*Instructions to follow*. Restate word for word the lines of the entries below, starting with the line that holds "When Ag3(SeO4)F in" and ending with the line that holds "1. LaBiO4 [C2/c, monoclinic], +1%", and no others.

*Records supplied*.
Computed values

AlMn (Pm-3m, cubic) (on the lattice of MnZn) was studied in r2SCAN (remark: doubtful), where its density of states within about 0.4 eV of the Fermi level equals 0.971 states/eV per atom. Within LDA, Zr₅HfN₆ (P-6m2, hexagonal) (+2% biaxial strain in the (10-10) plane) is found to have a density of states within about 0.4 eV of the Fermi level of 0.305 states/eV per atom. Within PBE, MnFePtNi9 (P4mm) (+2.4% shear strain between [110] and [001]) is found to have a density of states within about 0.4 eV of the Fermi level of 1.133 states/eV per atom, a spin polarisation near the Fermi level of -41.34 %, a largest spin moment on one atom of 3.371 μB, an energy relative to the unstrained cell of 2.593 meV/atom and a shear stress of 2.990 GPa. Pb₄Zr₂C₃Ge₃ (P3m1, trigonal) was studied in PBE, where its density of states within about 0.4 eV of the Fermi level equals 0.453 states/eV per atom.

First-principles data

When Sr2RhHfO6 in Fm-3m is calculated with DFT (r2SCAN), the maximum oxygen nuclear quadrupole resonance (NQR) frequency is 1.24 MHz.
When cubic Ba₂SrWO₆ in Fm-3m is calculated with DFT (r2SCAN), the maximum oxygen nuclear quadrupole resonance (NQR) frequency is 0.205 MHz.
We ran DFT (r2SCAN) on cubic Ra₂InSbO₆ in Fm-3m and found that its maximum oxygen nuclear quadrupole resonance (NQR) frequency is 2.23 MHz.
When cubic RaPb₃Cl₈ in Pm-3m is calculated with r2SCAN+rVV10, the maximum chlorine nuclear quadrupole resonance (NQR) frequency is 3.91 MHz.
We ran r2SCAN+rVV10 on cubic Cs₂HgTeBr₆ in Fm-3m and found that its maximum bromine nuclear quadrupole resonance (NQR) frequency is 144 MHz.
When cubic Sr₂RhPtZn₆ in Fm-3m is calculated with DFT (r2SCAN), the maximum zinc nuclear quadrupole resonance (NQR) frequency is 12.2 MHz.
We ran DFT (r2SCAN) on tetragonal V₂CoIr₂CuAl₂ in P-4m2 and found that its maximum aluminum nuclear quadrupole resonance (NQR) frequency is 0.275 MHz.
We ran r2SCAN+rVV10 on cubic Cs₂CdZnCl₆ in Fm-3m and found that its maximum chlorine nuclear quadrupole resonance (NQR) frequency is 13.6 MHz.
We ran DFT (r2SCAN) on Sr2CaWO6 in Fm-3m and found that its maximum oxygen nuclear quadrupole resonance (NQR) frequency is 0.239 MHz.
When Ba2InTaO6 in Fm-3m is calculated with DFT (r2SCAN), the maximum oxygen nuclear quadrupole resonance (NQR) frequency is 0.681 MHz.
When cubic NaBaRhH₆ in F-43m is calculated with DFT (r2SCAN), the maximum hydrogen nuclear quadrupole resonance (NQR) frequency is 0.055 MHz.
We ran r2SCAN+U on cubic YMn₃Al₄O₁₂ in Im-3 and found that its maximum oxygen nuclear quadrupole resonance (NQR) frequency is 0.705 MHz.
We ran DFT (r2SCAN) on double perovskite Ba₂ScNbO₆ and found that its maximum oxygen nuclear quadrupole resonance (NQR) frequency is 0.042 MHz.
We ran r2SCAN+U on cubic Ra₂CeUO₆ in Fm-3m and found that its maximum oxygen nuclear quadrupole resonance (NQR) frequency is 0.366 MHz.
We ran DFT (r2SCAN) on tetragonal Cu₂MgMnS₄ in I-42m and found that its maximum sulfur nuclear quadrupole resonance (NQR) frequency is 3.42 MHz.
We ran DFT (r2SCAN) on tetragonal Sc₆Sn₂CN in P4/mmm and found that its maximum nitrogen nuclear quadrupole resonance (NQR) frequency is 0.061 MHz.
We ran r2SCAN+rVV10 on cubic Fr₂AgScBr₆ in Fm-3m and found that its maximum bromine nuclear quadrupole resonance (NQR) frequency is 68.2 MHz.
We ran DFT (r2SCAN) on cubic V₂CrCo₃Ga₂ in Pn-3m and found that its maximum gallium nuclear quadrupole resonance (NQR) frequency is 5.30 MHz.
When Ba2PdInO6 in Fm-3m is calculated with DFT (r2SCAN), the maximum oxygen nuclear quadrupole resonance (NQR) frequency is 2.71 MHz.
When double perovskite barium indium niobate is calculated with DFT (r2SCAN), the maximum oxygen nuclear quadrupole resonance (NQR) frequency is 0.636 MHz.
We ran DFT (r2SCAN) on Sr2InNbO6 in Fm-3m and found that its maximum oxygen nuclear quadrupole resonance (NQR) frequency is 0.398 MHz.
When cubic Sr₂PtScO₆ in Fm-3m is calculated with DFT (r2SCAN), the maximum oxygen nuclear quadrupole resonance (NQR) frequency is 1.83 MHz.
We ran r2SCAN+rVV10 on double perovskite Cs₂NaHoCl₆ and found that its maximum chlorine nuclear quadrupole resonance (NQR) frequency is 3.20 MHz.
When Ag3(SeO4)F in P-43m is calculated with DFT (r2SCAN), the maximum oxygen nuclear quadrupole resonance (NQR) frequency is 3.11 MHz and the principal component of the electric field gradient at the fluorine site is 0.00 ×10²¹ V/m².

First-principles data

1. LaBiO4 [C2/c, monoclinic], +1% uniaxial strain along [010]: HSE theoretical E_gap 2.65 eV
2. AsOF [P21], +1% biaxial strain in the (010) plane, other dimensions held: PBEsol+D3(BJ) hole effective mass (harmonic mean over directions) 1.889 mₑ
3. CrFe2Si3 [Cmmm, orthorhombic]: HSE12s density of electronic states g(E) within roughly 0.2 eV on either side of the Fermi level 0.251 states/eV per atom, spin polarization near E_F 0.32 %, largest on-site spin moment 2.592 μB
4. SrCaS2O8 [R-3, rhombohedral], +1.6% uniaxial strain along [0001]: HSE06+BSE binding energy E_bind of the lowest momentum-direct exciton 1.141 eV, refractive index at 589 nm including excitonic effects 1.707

*Output of the exercise*.
When Ag3(SeO4)F in P-43m is calculated with DFT (r2SCAN), the maximum oxygen nuclear quadrupole resonance (NQR) frequency is 3.11 MHz and the principal component of the electric field gradient at the fluorine site is 0.00 ×10²¹ V/m².

First-principles data

1. LaBiO4 [C2/c, monoclinic], +1% uniaxial strain along [010]: HSE theoretical E_gap 2.65 eV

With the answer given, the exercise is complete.